**PROMPT**: Give back only the lines in the records below from the one with "## W_Ti in Ti₅Si₃(0001)" to the one with "log10(net TOF / s⁻¹) at 250", both inclusive, word for word.

**RECORDS FOR THIS TASK**:
*** Block opens ***

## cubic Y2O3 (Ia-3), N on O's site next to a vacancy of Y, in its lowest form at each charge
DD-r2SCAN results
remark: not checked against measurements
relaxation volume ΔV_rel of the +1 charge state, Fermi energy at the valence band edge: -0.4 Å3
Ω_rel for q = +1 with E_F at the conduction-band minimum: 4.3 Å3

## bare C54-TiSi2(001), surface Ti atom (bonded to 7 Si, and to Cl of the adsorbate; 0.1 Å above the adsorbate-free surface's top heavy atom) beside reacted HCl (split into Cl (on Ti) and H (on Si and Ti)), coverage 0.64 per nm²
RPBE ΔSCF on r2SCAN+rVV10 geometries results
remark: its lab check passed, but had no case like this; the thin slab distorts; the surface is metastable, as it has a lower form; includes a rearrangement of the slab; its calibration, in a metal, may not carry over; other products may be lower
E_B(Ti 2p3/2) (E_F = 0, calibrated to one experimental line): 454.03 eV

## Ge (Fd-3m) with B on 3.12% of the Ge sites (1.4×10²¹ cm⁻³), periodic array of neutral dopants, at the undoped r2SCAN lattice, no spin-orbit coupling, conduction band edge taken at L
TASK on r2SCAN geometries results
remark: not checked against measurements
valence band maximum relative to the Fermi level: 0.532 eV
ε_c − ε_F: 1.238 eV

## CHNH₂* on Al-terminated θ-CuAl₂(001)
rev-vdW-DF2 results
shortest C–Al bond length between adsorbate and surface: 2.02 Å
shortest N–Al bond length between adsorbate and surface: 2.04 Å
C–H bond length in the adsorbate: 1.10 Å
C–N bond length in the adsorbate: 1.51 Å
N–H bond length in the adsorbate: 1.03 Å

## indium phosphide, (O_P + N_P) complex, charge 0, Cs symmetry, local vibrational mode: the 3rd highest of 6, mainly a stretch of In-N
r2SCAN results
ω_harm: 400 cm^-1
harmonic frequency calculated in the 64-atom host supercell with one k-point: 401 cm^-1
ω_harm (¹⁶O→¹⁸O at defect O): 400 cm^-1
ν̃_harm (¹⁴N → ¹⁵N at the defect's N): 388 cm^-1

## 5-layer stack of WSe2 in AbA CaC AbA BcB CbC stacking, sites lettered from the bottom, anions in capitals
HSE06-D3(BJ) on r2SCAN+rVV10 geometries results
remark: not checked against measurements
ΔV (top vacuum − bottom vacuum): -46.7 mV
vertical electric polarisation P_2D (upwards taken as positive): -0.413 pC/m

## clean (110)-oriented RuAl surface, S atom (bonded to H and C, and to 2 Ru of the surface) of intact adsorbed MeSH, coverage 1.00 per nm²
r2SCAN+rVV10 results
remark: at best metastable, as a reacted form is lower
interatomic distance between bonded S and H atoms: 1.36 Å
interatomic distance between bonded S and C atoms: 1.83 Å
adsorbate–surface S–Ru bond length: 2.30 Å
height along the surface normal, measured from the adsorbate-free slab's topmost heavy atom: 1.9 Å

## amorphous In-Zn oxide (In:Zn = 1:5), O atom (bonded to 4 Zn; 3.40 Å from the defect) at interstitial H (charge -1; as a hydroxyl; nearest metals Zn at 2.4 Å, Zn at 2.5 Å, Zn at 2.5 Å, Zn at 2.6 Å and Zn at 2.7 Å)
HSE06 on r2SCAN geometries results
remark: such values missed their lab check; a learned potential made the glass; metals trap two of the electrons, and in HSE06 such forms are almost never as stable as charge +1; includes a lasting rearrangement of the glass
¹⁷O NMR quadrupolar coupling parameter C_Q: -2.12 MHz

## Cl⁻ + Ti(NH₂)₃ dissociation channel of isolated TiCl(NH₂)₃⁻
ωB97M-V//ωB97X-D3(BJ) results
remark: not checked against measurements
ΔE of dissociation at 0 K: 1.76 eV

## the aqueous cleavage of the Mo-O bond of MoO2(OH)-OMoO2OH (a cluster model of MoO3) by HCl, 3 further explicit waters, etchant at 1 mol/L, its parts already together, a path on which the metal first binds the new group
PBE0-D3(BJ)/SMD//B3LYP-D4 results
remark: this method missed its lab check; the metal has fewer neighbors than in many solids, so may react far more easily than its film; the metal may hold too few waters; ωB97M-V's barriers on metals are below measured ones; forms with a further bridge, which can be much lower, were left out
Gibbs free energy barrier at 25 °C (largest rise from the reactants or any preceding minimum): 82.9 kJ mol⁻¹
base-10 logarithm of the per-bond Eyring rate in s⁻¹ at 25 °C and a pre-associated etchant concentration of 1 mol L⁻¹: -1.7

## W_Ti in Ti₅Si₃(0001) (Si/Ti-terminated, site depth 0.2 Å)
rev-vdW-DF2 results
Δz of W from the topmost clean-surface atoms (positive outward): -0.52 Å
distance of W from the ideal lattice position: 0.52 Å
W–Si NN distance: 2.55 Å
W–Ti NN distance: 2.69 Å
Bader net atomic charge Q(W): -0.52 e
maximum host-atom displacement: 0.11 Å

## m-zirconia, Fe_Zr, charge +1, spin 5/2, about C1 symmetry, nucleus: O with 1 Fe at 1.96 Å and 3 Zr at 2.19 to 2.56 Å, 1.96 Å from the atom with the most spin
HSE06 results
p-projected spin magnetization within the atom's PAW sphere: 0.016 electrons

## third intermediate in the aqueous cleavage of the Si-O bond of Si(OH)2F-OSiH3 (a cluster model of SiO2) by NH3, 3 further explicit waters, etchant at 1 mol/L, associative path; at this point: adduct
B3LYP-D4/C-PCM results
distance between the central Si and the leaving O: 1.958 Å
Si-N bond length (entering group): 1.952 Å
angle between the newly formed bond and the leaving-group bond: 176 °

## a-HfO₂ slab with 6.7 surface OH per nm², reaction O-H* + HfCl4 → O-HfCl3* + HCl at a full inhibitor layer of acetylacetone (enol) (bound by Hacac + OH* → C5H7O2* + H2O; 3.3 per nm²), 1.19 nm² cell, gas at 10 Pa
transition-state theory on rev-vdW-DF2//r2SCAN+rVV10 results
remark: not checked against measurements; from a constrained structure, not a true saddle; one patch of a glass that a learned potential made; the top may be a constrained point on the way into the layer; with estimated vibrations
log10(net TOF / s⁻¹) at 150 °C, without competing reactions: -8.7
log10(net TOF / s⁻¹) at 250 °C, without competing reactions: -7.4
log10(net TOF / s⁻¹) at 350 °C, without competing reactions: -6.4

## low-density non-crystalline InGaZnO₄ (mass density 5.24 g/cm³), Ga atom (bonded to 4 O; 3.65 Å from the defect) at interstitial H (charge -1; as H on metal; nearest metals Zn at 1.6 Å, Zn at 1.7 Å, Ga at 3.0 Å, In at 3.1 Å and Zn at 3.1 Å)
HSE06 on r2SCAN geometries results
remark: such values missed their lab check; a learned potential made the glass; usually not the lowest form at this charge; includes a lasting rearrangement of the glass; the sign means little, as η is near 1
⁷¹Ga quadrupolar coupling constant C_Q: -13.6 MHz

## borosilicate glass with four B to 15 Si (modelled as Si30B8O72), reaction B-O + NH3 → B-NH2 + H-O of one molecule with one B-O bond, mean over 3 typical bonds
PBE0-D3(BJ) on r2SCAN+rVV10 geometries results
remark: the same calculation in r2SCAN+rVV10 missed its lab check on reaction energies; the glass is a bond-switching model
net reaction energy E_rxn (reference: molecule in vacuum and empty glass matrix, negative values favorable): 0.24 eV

*** Block closes ***
*** Block opens ***

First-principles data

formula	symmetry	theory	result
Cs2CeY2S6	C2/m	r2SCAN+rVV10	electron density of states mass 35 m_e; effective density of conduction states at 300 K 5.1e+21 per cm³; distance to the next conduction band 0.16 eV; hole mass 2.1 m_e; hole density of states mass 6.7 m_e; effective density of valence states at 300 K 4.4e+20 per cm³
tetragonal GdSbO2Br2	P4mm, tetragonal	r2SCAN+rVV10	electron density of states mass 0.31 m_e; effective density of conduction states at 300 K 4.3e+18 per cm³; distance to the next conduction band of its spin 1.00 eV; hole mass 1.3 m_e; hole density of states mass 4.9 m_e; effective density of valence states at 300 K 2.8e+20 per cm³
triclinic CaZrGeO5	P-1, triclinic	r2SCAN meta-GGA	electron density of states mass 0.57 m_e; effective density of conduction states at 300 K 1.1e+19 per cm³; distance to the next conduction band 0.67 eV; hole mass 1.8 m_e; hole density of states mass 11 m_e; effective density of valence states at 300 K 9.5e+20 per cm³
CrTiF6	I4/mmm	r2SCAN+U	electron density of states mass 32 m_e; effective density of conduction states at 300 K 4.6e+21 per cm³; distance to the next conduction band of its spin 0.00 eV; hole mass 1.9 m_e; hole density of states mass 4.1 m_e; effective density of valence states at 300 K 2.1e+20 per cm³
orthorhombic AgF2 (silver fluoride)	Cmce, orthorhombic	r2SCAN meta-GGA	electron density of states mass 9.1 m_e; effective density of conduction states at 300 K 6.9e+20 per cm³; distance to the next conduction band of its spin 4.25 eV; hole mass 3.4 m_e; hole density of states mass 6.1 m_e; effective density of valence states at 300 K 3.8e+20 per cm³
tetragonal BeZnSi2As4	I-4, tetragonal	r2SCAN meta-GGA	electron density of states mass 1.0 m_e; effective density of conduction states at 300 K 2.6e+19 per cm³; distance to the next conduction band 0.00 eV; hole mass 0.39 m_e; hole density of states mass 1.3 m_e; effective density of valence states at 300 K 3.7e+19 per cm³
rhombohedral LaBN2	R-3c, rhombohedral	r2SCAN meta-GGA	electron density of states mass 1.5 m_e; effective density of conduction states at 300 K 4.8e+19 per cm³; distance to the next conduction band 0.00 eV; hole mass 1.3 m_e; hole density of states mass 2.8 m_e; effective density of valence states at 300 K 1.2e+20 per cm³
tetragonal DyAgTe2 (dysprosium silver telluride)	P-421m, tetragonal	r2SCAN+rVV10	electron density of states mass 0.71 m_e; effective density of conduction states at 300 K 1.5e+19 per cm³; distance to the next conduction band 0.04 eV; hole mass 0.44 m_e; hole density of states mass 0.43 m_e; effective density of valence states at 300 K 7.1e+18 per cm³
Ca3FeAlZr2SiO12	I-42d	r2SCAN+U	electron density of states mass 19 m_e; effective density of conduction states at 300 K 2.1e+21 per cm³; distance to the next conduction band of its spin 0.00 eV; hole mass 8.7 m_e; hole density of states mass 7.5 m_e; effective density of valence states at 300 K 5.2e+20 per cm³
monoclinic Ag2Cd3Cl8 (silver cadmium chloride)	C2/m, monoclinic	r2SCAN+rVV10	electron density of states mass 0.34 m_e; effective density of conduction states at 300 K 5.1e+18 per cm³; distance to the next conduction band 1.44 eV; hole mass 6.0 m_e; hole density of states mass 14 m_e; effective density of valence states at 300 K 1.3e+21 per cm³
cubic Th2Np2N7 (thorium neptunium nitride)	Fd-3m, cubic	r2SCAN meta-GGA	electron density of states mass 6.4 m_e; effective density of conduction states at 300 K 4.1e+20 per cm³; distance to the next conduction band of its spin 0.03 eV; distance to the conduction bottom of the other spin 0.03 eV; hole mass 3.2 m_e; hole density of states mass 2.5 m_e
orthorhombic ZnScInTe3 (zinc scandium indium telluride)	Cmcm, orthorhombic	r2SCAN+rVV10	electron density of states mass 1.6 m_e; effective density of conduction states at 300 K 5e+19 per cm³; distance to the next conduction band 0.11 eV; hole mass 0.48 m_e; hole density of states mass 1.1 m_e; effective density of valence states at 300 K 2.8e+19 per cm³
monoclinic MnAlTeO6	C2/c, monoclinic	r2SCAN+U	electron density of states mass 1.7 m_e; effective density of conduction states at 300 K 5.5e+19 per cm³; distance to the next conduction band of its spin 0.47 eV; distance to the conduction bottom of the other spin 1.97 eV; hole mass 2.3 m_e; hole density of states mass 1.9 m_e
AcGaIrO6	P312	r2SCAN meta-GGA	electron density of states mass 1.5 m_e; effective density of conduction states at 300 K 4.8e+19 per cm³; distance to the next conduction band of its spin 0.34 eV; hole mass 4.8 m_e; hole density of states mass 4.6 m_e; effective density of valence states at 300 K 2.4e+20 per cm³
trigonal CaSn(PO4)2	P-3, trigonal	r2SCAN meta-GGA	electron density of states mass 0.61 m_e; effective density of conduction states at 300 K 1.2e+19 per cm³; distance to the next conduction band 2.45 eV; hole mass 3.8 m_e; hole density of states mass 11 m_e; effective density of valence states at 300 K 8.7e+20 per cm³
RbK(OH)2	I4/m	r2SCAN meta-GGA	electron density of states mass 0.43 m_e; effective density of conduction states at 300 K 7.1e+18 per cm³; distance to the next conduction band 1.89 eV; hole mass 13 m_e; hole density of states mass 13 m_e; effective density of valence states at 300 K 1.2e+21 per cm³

*** Block closes ***

**ANSWER TO THE PROBLEM**:
## W_Ti in Ti₅Si₃(0001) (Si/Ti-terminated, site depth 0.2 Å)
rev-vdW-DF2 results
Δz of W from the topmost clean-surface atoms (positive outward): -0.52 Å
distance of W from the ideal lattice position: 0.52 Å
W–Si NN distance: 2.55 Å
W–Ti NN distance: 2.69 Å
Bader net atomic charge Q(W): -0.52 e
maximum host-atom displacement: 0.11 Å

## m-zirconia, Fe_Zr, charge +1, spin 5/2, about C1 symmetry, nucleus: O with 1 Fe at 1.96 Å and 3 Zr at 2.19 to 2.56 Å, 1.96 Å from the atom with the most spin
HSE06 results
p-projected spin magnetization within the atom's PAW sphere: 0.016 electrons

## third intermediate in the aqueous cleavage of the Si-O bond of Si(OH)2F-OSiH3 (a cluster model of SiO2) by NH3, 3 further explicit waters, etchant at 1 mol/L, associative path; at this point: adduct
B3LYP-D4/C-PCM results
distance between the central Si and the leaving O: 1.958 Å
Si-N bond length (entering group): 1.952 Å
angle between the newly formed bond and the leaving-group bond: 176 °

## a-HfO₂ slab with 6.7 surface OH per nm², reaction O-H* + HfCl4 → O-HfCl3* + HCl at a full inhibitor layer of acetylacetone (enol) (bound by Hacac + OH* → C5H7O2* + H2O; 3.3 per nm²), 1.19 nm² cell, gas at 10 Pa
transition-state theory on rev-vdW-DF2//r2SCAN+rVV10 results
remark: not checked against measurements; from a constrained structure, not a true saddle; one patch of a glass that a learned potential made; the top may be a constrained point on the way into the layer; with estimated vibrations
log10(net TOF / s⁻¹) at 150 °C, without competing reactions: -8.7
log10(net TOF / s⁻¹) at 250 °C, without competing reactions: -7.4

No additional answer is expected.